**Your goal**
Transcribe the listing below only from the line with "P 5.54 -5.483 -5.598" up to and including the line with "S 10.983 -2.781 -2.817".

_____

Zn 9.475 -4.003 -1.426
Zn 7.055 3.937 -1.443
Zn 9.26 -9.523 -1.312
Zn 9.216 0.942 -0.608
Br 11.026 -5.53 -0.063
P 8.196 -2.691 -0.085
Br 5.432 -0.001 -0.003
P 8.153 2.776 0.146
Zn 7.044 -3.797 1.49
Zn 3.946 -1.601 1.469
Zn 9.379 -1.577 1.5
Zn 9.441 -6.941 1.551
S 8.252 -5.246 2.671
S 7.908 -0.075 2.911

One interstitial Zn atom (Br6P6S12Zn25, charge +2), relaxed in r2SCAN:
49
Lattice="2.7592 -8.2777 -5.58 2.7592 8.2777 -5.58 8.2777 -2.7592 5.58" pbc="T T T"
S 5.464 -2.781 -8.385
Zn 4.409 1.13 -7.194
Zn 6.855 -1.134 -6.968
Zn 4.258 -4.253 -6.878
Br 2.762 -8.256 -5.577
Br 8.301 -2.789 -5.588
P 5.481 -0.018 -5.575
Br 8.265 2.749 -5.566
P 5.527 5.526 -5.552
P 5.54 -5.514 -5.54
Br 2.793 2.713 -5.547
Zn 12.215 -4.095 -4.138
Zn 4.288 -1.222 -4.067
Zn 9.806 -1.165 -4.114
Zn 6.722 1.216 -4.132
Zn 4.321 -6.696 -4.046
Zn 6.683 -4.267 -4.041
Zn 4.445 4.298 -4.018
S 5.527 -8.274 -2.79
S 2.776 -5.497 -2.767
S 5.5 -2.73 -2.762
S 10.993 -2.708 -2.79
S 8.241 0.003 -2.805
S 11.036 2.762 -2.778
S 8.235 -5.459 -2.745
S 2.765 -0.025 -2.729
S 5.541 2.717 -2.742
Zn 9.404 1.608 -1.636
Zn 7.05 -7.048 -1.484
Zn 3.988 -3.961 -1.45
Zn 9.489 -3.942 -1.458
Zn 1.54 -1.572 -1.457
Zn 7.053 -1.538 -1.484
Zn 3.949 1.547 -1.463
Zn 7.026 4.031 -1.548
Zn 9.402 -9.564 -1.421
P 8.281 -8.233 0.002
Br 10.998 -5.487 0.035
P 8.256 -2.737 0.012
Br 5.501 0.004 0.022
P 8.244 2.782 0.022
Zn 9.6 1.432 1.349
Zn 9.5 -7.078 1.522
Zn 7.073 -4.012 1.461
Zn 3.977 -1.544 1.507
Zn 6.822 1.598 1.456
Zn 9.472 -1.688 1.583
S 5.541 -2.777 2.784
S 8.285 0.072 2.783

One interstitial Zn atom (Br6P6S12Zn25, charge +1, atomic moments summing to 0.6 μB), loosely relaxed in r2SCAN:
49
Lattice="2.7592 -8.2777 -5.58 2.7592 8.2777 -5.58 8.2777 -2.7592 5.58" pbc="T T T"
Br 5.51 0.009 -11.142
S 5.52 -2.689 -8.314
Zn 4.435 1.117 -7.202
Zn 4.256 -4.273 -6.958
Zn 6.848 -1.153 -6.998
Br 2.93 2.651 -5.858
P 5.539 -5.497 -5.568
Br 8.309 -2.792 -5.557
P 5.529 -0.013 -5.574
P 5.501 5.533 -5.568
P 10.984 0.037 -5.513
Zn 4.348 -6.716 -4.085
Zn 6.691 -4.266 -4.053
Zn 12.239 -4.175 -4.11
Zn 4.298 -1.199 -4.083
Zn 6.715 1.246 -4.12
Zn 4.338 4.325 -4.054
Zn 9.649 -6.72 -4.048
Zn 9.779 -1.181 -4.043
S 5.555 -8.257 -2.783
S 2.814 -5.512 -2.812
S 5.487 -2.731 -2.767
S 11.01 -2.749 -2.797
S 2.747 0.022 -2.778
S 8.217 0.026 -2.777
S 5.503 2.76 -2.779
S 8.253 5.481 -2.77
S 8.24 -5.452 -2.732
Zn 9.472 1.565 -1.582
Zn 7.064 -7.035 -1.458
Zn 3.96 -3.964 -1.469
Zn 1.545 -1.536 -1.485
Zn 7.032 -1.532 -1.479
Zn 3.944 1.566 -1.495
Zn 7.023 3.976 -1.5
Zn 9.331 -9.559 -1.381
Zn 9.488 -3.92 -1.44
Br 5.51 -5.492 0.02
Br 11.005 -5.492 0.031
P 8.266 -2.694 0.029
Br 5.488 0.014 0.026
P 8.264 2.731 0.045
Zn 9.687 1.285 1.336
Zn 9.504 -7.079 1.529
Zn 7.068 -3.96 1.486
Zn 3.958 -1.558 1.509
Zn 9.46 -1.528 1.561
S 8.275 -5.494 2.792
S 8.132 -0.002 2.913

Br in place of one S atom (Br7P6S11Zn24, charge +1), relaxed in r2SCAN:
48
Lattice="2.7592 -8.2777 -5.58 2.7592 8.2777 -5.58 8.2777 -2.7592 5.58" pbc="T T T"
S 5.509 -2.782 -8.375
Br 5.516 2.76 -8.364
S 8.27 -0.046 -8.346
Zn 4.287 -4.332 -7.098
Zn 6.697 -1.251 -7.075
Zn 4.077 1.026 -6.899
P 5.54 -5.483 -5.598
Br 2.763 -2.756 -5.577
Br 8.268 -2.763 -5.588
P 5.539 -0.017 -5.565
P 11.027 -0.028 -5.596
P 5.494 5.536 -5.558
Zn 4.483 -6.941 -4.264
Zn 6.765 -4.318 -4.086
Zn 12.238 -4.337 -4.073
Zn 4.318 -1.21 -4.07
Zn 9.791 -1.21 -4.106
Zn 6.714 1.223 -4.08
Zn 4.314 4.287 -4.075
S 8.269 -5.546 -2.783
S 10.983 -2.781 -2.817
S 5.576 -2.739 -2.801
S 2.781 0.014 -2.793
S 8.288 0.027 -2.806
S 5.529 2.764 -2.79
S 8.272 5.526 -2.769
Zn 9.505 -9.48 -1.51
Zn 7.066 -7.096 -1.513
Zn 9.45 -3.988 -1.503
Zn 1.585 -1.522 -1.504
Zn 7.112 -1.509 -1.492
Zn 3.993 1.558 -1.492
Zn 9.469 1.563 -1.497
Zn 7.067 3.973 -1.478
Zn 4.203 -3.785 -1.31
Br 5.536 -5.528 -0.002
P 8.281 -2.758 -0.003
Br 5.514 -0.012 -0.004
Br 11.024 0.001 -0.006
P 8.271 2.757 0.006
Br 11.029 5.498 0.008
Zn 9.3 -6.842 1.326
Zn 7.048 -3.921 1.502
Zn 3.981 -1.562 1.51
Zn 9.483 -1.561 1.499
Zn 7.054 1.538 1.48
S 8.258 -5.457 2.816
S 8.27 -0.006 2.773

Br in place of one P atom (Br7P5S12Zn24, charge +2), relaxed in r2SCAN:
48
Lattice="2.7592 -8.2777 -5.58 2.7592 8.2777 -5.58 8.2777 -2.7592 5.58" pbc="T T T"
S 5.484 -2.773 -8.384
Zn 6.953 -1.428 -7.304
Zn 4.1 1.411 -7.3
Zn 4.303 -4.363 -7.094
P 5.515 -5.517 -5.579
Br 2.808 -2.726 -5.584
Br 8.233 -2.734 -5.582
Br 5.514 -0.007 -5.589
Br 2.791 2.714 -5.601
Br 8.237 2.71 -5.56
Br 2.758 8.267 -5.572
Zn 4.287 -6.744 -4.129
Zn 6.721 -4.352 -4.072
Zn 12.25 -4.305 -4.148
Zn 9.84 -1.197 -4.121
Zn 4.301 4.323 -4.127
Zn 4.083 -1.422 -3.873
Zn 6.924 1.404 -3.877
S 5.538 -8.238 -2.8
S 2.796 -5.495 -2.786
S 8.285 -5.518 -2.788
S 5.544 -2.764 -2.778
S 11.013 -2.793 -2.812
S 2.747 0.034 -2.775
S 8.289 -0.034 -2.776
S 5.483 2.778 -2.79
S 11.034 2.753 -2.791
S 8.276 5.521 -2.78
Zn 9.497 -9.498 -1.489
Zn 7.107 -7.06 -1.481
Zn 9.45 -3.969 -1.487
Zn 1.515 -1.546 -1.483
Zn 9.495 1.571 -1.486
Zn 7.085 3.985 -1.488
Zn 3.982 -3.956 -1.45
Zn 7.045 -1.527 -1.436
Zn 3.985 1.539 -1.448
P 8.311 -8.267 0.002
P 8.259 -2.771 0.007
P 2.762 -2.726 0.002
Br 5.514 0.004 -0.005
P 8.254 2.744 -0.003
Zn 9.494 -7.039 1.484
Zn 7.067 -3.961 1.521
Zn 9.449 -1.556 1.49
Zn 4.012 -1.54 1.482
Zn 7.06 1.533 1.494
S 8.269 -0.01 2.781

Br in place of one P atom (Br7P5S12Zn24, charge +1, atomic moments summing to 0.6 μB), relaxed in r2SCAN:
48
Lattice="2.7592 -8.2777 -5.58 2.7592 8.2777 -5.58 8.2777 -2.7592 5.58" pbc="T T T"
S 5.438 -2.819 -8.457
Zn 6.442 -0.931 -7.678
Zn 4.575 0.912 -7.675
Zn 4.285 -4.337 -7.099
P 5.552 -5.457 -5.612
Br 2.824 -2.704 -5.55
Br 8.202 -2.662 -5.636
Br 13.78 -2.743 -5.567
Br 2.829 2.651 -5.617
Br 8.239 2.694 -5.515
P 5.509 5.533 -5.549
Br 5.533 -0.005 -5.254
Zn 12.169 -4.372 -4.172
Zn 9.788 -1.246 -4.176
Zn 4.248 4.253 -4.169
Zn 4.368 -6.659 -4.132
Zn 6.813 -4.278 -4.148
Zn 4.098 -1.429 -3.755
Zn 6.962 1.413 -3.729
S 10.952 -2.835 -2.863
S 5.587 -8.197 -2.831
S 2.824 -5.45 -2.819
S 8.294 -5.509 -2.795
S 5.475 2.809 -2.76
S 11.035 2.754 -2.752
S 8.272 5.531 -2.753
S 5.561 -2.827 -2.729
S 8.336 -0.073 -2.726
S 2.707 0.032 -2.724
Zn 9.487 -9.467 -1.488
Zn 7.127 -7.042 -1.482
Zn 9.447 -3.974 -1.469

_____

**Response area**
P 5.54 -5.483 -5.598
Br 2.763 -2.756 -5.577
Br 8.268 -2.763 -5.588
P 5.539 -0.017 -5.565
P 11.027 -0.028 -5.596
P 5.494 5.536 -5.558
Zn 4.483 -6.941 -4.264
Zn 6.765 -4.318 -4.086
Zn 12.238 -4.337 -4.073
Zn 4.318 -1.21 -4.07
Zn 9.791 -1.21 -4.106
Zn 6.714 1.223 -4.08
Zn 4.314 4.287 -4.075
S 8.269 -5.546 -2.783
S 10.983 -2.781 -2.817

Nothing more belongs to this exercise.